| DIRECTIONS FOR THIS TASK |
Return only the tail of the data below, word for word: the line with "Mn2AlGaCo6Pt6 (P4mm) by" and each line after it through the final one.

___ INPUT DATA ___

Ba3Ag2Ge8P10Pd (P3m1) by ML-r²SCAN+rVV10 => interband ε2 (1.5 eV) 6
Ca3CdCu3 (C2/m) by ML-r2SCAN meta-GGA => interband ε2 (1.5 eV) 16
Th4Au3P8 (P-4m2) by ML-r2SCAN meta-GGA => interband ε2 (1.5 eV) 14
Pd12AgZr3 (P4/mmm) by ML-r2SCAN meta-GGA => interband ε2 (1.5 eV) 17
Mg2Ti3Pt23 (P6_322) by ML-r2SCAN meta-GGA => interband ε2 (1.5 eV) 43
La9Gd2Lu3ScB3 (Amm2) by ML-r2SCAN meta-GGA => interband ε2 (1.5 eV) 28
Pd6CuSb2 (C2/m) by ML-r2SCAN meta-GGA => interband ε2 (1.5 eV) 16
Mg2Ir2Zn (Immm) by ML-r2SCAN meta-GGA => interband ε2 (1.5 eV) 17
MnPd2Rh (I-4m2) by ML-r2SCAN meta-GGA => interband ε2 (1.5 eV) 36
Pm6TaW3N12 (I4/mmm) by ML-r2SCAN meta-GGA => interband ε2 (1.5 eV) 5.4
LaY4Sb7Te3S (R3m) by ML-r²SCAN+rVV10 => interband ε2 (1.5 eV) 14
AlMn2 (R-3m) by ML-r2SCAN meta-GGA => interband ε2 (1.5 eV) 27
Ca4SiO2 (P2/m) by ML-r2SCAN meta-GGA => interband ε2 (1.5 eV) 5.9
Ca4PdSn3 (Pmm2) by ML-r2SCAN meta-GGA => interband ε2 (1.5 eV) 15
Mn2Ni2Zn3 (C2/m) by ML-r2SCAN meta-GGA => interband ε2 (1.5 eV) 22
Zr3In4C6 (R-3m) by ML-r2SCAN meta-GGA => interband ε2 (1.5 eV) 14
SrAgAl2 (R-3m) by ML-r2SCAN meta-GGA => interband ε2 (1.5 eV) 15
Nb3Al10Cd5 (R3m) by ML-r2SCAN meta-GGA => interband ε2 (1.5 eV) 29
La4ISe3 (Cmmm) by ML-r²SCAN+rVV10 => interband ε2 (1.5 eV) 4.8
BaAuO2 (P6_3/mmc) by ML-r2SCAN meta-GGA => interband ε2 (1.5 eV) 0.7
MnPt5Pd2 (I4/mmm) by ML-r2SCAN meta-GGA => interband ε2 (1.5 eV) 38
TaV5Mn6 (Cmmm) by ML-r2SCAN meta-GGA => interband ε2 (1.5 eV) 22
ErPdSb2 (P4/nmm) by ML-r2SCAN meta-GGA => interband ε2 (1.5 eV) 15
NiPdAl4 (P2_1/c) by ML-r2SCAN meta-GGA => interband ε2 (1.5 eV) 23
Ti2Ru6C (Fm-3m) by ML-r2SCAN meta-GGA => interband ε2 (1.5 eV) 25
Ca2Pd6Al (R-3m) by ML-r2SCAN meta-GGA => interband ε2 (1.5 eV) 24
Dy3Zn6Ga10Mo2 (Imma) by ML-r2SCAN meta-GGA => interband ε2 (1.5 eV) 32
Mn2AlGaCo6Pt6 (P4mm) by ML-r2SCAN meta-GGA => interband ε2 (1.5 eV) 28
MnAgAuAl (F-43m) by ML-r2SCAN meta-GGA => interband ε2 (1.5 eV) 9
Zr2InC (P6_3/mmc) by ML-r2SCAN meta-GGA => interband ε2 (1.5 eV) 19
Sr2In5Ga3 (P-4m2) by ML-r2SCAN meta-GGA => interband ε2 (1.5 eV) 29
RuIr2Sn4 (R-3m) by ML-r2SCAN meta-GGA => interband ε2 (1.5 eV) 20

___

| REPLY TO THE EXERCISE |
Mn2AlGaCo6Pt6 (P4mm) by ML-r2SCAN meta-GGA => interband ε2 (1.5 eV) 28
MnAgAuAl (F-43m) by ML-r2SCAN meta-GGA => interband ε2 (1.5 eV) 9
Zr2InC (P6_3/mmc) by ML-r2SCAN meta-GGA => interband ε2 (1.5 eV) 19
Sr2In5Ga3 (P-4m2) by ML-r2SCAN meta-GGA => interband ε2 (1.5 eV) 29
RuIr2Sn4 (R-3m) by ML-r2SCAN meta-GGA => interband ε2 (1.5 eV) 20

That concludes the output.